Every line below from the one containing "0.18 0.21 |" through the one containing "-0.27 -0.46 |" must be transcribed exactly. Omit all lines outside that stretch.

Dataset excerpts
Segment Open

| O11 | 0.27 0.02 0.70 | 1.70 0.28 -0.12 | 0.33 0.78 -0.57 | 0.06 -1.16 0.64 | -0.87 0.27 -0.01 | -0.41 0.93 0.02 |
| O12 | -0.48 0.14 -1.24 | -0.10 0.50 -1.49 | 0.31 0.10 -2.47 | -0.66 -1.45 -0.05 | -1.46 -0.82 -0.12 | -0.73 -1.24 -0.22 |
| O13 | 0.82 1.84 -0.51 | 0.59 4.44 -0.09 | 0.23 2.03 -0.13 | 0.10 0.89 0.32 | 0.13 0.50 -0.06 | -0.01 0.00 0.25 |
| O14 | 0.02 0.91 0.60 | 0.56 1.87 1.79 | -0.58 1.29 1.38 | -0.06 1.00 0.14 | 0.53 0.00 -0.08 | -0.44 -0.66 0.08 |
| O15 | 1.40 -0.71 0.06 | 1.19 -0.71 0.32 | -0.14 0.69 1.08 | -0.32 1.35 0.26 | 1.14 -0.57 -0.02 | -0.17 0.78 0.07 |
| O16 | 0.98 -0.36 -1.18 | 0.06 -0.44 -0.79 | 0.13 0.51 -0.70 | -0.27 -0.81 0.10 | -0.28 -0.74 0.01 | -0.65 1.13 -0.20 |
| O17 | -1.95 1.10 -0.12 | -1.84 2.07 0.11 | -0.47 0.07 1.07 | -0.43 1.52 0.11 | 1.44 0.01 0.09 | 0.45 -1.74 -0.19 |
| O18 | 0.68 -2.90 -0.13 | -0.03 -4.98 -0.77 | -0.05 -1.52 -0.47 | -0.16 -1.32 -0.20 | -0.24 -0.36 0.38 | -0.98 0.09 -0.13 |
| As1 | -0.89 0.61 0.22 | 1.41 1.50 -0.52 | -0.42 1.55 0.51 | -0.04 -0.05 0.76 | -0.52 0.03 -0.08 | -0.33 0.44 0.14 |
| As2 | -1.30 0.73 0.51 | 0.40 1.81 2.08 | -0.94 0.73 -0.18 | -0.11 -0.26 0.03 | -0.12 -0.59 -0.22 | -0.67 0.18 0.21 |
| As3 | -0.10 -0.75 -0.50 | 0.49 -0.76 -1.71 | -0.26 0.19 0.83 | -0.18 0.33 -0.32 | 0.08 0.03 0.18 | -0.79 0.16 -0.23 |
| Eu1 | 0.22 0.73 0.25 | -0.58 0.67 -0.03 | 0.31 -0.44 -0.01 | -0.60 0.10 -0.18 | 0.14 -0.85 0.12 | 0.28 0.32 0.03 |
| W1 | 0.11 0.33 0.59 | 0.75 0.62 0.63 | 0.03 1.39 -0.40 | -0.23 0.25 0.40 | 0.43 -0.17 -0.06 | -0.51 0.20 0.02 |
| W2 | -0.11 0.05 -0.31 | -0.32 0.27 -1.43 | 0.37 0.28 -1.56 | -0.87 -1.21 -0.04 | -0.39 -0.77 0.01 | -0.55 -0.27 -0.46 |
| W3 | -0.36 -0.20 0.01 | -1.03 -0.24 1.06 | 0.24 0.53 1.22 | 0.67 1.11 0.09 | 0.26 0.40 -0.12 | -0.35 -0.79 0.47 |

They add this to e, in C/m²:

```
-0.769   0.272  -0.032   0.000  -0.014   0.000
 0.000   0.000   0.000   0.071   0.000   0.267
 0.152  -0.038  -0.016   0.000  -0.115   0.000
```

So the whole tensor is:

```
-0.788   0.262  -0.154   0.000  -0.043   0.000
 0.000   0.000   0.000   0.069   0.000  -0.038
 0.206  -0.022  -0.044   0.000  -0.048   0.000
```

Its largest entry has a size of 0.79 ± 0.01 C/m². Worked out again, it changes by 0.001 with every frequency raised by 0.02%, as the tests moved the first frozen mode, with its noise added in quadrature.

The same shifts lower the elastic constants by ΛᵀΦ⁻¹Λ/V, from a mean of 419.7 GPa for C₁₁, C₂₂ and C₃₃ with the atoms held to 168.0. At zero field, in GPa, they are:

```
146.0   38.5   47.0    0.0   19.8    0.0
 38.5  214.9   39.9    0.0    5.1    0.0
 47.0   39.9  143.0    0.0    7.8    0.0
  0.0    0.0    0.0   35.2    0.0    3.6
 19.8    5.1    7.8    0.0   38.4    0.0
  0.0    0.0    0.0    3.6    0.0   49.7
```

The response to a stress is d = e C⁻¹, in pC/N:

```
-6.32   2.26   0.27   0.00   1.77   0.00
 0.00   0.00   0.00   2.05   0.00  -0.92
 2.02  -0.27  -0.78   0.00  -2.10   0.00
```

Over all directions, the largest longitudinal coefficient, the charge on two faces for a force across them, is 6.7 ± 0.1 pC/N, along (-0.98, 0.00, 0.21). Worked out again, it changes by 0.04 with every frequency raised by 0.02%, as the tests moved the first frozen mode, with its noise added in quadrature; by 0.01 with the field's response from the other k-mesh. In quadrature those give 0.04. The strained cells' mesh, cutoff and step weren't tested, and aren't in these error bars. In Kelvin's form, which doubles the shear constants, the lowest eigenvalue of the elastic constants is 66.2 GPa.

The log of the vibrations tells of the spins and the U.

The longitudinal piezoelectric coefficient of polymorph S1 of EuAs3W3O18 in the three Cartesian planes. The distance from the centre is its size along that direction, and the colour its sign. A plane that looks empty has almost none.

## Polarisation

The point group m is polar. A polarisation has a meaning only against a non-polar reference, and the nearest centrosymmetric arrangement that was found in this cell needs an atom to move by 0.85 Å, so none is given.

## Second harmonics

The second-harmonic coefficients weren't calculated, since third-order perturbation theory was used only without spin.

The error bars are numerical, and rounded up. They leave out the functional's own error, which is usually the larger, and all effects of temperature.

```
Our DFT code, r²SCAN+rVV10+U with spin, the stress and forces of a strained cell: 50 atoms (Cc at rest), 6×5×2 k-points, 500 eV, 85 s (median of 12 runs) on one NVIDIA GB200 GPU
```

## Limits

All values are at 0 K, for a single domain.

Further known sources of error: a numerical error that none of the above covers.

Segment Closed

• **RESPONSE BELOW**:
| As2 | -1.30 0.73 0.51 | 0.40 1.81 2.08 | -0.94 0.73 -0.18 | -0.11 -0.26 0.03 | -0.12 -0.59 -0.22 | -0.67 0.18 0.21 |
| As3 | -0.10 -0.75 -0.50 | 0.49 -0.76 -1.71 | -0.26 0.19 0.83 | -0.18 0.33 -0.32 | 0.08 0.03 0.18 | -0.79 0.16 -0.23 |
| Eu1 | 0.22 0.73 0.25 | -0.58 0.67 -0.03 | 0.31 -0.44 -0.01 | -0.60 0.10 -0.18 | 0.14 -0.85 0.12 | 0.28 0.32 0.03 |
| W1 | 0.11 0.33 0.59 | 0.75 0.62 0.63 | 0.03 1.39 -0.40 | -0.23 0.25 0.40 | 0.43 -0.17 -0.06 | -0.51 0.20 0.02 |
| W2 | -0.11 0.05 -0.31 | -0.32 0.27 -1.43 | 0.37 0.28 -1.56 | -0.87 -1.21 -0.04 | -0.39 -0.77 0.01 | -0.55 -0.27 -0.46 |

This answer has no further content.